* **Exercise description**
Return the lines from the start of the data through the line with "Eliashberg theory in". Include both of those lines and no others.

Saved entries:
—————
{"formula": "Sc₂Fe₃Si", "sg": "P6₃/mmc, hexagonal", "xc": "r²SCAN", "formation energy from the elements [eV atom⁻¹]": -0.43}
{"formula": "perovskite YScO₃", "xc": "r²SCAN+rVV10", "modulus of elasticity in shear [GPa]": 91, "Young's modulus E [GPa]": 235}
{"formula": "Y2Mo3Ge4", "sg": "Pnma", "xc": "r²SCAN", "formation energy from the elements [eV atom⁻¹]": -0.57}
{"formula": "Er3Pd2CuIn3", "sg": "P-62m", "xc": "r²SCAN+rVV10", "modulus of elasticity in shear [GPa]": 46, "Young's modulus E [GPa]": 119}
{"formula": "CaAgAs2", "sg": "Pnma", "xc": "isotropic Eliashberg theory in r²SCAN", "isotropic Eliashberg Tc [K]": 1.9}
{"formula": "Bi2NiO6", "sg": "P42/mnm", "xc": "r²SCAN+U", "remark": "without scattering by spins", "κph,a (300 K, r2SCAN+U BTE) [W/m-K]": 10.79, "b-axis lattice thermal conductivity κl at room temperature from Boltzmann transport theory at the r²SCAN+U level [W/m-K]": 10.79, "phonon thermal conductivity in the c direction at room temperature from the BTE with r2SCAN+U force constants [W/m-K]": 11.25, "lattice thermal conductivity along the most conductive direction at room temperature (BTE, r2SCAN+U) [W/m-K]": 11.25, "average lattice thermal conductivity of the isotopically pure crystal at room temperature (BTE, r2SCAN+U) [W/m-K]": 10.98}
{"formula": "Tl₂PdF₅", "sg": "P4/mmm, tetragonal", "xc": "r²SCAN", "cell volume per atom [Å³ per atom]": 19.1}
{"formula": "Sr₃TaSb₃O", "sg": "Pnma, orthorhombic", "xc": "r²SCAN+rVV10", "phonon mean-free-path at a normalised accumulated thermal conductivity of 0.5 at room temperature (Peierls–Boltzmann equation, r²SCAN) [nm]": 25.1, "four-phonon scattering rate of heat-carrying phonons normalized to their total rate at room temperature (Boltzmann equation, r2SCAN functional) [%]": 6.1}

Computed values

LAK on r²SCAN geometries gives an O atom (bonded to 2 In and 1 Ga at 1.87 to 2.22 Å) in amorphous-phase InGaZnO₄ (undefected host, quenched structure no. 8) (remark: such values missed their lab check; a learned potential made the glass) a quadrupole coupling C_Q of ¹⁷O of 4.43 MHz. harmonic transition-state theory on r²SCAN+rVV10//rev-vdW-DF2 gives the reaction of adsorbed cyclo[CCH₂CH₂CH(O)CHCH₂CH₂CH] with adsorbed O to adsorbed cyclo[CCH(O)CH₂CH₂CCHCH₂CH₂] and OH on Ru(0001) (remark: the same calculation in rev-vdW-DF2 missed its lab check on barriers) a log10 of the forward rate constant in s⁻¹ (200 °C, per site at unit coverages) of -1.4, a log10 of the forward rate constant in s⁻¹ (300 °C, per site at unit coverages) of 1.2, a log10 of the forward rate constant in s⁻¹ (400 °C, per site at unit coverages) of 3.0 and a log10 of the backward rate constant in s⁻¹ (300 °C, per site at unit coverages) of 6.2. r²SCAN+rVV10 on rev-vdW-DF2 geometries predicts that an ordered monolayer of the silanetriol C6H7F9O3Si (O-H* + R-Si(OH)3 → O-Si(OH)2R* + H2O, R = 1H,1H,2H,2H-perfluorohexyl) on SiO₂(101) (α-cristobalite, 4.9 single Si-OH/nm²) (1-molecule cell, 2.45 molecules/nm²) (remark: not checked against measurements; the silanes aren't cross-linked) has a reaction energy per molecule (from the uncoated surface and the gas, negative if favourable) of -1.28 eV. one-shot HSE06 on r²SCAN+rVV10 orbitals and geometries predicts that a free-standing (111) film of 4 cation layers cut from monoclinic (P21/c) HfO2 (bare) (remark: not checked against measurements; the k-mesh can miss a band edge) has an ionisation energy (mean of both faces) of 7.92 eV, an electron affinity (mean of both faces) of 2.10 eV and a computed band gap (counting any surface states) of 5.82 eV.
—————
* **Output for this task**
{"formula": "Sc₂Fe₃Si", "sg": "P6₃/mmc, hexagonal", "xc": "r²SCAN", "formation energy from the elements [eV atom⁻¹]": -0.43}
{"formula": "perovskite YScO₃", "xc": "r²SCAN+rVV10", "modulus of elasticity in shear [GPa]": 91, "Young's modulus E [GPa]": 235}
{"formula": "Y2Mo3Ge4", "sg": "Pnma", "xc": "r²SCAN", "formation energy from the elements [eV atom⁻¹]": -0.57}
{"formula": "Er3Pd2CuIn3", "sg": "P-62m", "xc": "r²SCAN+rVV10", "modulus of elasticity in shear [GPa]": 46, "Young's modulus E [GPa]": 119}
{"formula": "CaAgAs2", "sg": "Pnma", "xc": "isotropic Eliashberg theory in r²SCAN", "isotropic Eliashberg Tc [K]": 1.9}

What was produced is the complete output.